Task details:
Where the material below has a line containing "With ML-r²SCAN+rVV10, we obtain for tetragonal MoSi2", start repeating exactly, and keep going through the line containing "Q: What does ML-r2SCAN give for KBe2(BO3)F2", with no other lines.

Dataset content:
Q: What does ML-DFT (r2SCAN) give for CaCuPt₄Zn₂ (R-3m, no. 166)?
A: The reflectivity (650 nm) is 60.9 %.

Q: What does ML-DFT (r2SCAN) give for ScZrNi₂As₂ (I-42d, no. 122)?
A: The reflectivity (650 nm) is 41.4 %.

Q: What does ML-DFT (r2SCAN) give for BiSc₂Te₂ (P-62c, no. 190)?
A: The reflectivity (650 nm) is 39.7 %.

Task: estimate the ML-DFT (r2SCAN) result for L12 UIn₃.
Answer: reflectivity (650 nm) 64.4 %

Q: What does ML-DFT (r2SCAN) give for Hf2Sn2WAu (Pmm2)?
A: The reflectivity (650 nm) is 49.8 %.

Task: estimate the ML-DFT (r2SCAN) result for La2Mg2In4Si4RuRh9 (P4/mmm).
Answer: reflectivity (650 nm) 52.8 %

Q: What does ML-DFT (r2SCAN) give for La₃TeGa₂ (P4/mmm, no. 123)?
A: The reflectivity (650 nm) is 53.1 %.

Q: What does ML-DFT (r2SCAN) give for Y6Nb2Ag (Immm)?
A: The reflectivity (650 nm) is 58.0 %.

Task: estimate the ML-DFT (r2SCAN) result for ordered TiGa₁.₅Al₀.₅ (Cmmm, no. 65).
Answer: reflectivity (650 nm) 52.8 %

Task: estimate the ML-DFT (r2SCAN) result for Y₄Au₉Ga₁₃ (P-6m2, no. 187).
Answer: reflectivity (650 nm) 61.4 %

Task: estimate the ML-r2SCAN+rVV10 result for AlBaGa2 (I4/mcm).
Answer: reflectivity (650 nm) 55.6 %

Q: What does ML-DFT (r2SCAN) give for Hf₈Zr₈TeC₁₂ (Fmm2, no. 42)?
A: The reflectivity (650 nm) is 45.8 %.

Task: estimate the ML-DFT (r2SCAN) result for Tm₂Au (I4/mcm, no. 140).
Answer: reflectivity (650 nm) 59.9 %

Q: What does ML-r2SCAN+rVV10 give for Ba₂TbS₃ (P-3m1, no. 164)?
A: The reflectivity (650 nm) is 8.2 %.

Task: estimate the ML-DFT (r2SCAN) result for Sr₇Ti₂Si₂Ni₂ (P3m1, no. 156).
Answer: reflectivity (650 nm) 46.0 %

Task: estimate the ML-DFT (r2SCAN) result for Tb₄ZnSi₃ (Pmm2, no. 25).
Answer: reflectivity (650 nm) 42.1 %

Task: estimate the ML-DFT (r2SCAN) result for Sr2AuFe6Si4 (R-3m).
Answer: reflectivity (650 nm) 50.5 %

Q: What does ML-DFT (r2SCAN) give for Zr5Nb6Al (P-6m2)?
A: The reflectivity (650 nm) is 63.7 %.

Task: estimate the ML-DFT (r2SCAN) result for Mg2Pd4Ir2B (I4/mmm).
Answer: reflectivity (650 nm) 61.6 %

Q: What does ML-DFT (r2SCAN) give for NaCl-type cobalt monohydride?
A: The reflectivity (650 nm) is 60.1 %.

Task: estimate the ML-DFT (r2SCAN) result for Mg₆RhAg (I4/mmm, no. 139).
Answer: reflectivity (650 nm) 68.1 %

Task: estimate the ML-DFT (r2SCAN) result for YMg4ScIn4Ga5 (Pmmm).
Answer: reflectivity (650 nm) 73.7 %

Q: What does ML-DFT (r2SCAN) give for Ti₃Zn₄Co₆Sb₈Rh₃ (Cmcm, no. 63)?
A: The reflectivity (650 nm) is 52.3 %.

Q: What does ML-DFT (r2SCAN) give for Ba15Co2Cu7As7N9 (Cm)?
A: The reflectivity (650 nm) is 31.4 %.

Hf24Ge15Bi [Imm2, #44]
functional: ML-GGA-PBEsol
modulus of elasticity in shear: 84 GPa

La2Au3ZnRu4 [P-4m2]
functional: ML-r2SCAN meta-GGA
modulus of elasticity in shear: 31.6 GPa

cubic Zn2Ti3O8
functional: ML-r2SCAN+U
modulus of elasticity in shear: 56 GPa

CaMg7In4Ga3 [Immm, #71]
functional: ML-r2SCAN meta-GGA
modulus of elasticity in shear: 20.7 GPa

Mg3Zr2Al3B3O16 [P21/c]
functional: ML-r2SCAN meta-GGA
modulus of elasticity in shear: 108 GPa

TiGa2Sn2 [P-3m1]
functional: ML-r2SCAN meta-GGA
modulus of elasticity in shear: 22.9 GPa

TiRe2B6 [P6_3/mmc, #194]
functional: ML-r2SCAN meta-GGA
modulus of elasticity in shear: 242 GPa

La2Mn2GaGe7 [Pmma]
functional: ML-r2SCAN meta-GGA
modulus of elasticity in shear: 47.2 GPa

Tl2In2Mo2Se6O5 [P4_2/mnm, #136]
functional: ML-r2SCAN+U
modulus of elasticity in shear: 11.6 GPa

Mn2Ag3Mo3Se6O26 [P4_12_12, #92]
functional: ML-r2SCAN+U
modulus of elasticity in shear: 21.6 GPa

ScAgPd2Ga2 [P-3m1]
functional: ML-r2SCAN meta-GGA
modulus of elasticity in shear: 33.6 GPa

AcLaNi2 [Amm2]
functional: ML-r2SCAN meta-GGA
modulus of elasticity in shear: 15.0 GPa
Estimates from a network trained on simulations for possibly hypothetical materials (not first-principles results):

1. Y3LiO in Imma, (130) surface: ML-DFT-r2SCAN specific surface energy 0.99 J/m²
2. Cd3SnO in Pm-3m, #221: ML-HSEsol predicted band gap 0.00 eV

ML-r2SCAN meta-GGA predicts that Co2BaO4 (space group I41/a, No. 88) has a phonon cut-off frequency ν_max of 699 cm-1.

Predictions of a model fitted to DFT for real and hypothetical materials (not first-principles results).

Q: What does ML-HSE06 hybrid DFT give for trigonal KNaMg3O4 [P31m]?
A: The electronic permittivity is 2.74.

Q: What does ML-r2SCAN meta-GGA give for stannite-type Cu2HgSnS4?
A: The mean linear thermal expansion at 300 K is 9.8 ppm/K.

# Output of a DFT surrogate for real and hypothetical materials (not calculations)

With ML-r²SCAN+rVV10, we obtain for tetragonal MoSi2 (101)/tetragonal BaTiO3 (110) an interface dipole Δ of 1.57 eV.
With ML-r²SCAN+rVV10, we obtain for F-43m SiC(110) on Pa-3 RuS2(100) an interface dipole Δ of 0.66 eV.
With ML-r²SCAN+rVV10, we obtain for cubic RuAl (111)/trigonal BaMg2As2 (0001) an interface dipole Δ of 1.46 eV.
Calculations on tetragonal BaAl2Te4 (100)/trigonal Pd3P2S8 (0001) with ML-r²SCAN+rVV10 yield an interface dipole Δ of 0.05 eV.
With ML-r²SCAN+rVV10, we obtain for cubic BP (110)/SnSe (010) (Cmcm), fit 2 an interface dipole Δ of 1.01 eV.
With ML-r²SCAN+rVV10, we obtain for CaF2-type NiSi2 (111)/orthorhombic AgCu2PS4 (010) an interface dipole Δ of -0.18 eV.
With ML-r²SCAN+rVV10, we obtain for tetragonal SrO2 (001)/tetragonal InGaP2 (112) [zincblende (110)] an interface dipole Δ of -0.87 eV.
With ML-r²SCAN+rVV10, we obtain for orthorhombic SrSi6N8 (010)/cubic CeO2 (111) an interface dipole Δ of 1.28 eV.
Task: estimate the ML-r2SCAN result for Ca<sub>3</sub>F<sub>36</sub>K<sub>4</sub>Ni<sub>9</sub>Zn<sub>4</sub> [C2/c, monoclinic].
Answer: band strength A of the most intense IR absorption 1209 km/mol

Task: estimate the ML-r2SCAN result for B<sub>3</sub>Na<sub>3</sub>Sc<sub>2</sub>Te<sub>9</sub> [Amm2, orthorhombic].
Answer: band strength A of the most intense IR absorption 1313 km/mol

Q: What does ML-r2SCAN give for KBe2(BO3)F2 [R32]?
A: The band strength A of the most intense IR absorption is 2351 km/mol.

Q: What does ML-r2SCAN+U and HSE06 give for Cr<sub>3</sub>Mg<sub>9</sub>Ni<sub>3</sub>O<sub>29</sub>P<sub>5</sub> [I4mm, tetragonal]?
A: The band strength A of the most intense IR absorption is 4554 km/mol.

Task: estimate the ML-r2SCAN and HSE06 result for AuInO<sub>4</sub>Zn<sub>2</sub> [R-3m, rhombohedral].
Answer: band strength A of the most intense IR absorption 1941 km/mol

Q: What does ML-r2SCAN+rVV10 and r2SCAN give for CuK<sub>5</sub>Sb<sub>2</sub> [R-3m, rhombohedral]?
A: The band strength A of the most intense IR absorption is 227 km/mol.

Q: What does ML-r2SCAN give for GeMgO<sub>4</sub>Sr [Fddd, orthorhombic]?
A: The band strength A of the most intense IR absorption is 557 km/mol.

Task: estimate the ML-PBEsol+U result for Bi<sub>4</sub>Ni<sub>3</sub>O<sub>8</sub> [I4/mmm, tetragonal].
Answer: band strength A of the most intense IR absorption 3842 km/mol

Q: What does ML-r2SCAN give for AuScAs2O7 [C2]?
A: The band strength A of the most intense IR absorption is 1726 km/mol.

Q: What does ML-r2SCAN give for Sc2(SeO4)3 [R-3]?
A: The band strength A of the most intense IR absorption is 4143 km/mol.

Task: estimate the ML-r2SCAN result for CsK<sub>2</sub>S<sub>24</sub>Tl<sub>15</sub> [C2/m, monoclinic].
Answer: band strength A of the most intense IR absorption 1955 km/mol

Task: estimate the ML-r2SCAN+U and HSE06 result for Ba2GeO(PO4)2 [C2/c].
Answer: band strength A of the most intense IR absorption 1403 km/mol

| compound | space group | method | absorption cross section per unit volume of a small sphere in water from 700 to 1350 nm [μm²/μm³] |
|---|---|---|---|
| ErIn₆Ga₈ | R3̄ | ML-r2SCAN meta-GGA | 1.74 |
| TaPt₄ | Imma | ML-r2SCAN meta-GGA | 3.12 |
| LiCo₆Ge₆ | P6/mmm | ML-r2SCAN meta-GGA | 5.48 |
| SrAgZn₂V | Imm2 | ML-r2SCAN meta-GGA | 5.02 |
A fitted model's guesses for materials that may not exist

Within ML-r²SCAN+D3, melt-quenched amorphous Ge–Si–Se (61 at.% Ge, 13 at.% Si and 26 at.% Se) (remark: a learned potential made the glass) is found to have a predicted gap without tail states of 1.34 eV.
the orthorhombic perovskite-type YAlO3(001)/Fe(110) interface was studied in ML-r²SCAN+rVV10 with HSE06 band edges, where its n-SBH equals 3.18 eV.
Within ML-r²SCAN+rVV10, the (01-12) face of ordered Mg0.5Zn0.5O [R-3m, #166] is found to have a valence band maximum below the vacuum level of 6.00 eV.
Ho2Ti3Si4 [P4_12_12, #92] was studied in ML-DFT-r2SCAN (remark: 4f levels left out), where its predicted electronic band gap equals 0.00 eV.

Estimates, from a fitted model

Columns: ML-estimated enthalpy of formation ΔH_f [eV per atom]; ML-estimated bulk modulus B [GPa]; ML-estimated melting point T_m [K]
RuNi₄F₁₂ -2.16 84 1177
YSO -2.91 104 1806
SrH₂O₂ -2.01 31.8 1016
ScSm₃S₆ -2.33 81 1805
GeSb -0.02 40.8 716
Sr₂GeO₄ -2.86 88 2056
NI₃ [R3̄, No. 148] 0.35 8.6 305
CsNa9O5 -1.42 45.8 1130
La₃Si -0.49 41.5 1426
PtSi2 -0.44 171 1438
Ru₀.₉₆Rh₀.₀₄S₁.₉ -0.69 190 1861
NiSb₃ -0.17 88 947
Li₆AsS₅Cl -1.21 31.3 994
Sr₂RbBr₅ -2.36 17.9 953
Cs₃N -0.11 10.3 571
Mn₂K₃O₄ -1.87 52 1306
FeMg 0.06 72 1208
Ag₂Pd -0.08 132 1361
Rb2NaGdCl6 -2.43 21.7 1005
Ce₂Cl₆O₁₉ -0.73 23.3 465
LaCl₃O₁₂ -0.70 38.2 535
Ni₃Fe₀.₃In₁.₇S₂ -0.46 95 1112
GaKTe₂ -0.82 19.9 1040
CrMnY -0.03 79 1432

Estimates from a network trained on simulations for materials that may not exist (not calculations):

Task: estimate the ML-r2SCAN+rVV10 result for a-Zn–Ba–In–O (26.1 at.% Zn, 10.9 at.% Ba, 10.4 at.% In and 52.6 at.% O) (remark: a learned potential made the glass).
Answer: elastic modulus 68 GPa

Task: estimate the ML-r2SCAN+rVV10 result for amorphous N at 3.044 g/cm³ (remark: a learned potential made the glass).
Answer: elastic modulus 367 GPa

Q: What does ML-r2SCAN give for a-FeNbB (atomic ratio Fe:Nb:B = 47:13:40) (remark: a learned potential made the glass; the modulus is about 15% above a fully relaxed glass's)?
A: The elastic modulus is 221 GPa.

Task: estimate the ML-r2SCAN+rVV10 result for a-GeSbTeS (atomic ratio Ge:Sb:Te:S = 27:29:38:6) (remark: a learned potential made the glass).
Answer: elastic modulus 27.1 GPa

Solution to the exercise:
With ML-r²SCAN+rVV10, we obtain for tetragonal MoSi2 (101)/tetragonal BaTiO3 (110) an interface dipole Δ of 1.57 eV.
With ML-r²SCAN+rVV10, we obtain for F-43m SiC(110) on Pa-3 RuS2(100) an interface dipole Δ of 0.66 eV.
With ML-r²SCAN+rVV10, we obtain for cubic RuAl (111)/trigonal BaMg2As2 (0001) an interface dipole Δ of 1.46 eV.
Calculations on tetragonal BaAl2Te4 (100)/trigonal Pd3P2S8 (0001) with ML-r²SCAN+rVV10 yield an interface dipole Δ of 0.05 eV.
With ML-r²SCAN+rVV10, we obtain for cubic BP (110)/SnSe (010) (Cmcm), fit 2 an interface dipole Δ of 1.01 eV.
With ML-r²SCAN+rVV10, we obtain for CaF2-type NiSi2 (111)/orthorhombic AgCu2PS4 (010) an interface dipole Δ of -0.18 eV.
With ML-r²SCAN+rVV10, we obtain for tetragonal SrO2 (001)/tetragonal InGaP2 (112) [zincblende (110)] an interface dipole Δ of -0.87 eV.
With ML-r²SCAN+rVV10, we obtain for orthorhombic SrSi6N8 (010)/cubic CeO2 (111) an interface dipole Δ of 1.28 eV.
Task: estimate the ML-r2SCAN result for Ca<sub>3</sub>F<sub>36</sub>K<sub>4</sub>Ni<sub>9</sub>Zn<sub>4</sub> [C2/c, monoclinic].
Answer: band strength A of the most intense IR absorption 1209 km/mol

Task: estimate the ML-r2SCAN result for B<sub>3</sub>Na<sub>3</sub>Sc<sub>2</sub>Te<sub>9</sub> [Amm2, orthorhombic].
Answer: band strength A of the most intense IR absorption 1313 km/mol

Q: What does ML-r2SCAN give for KBe2(BO3)F2 [R32]?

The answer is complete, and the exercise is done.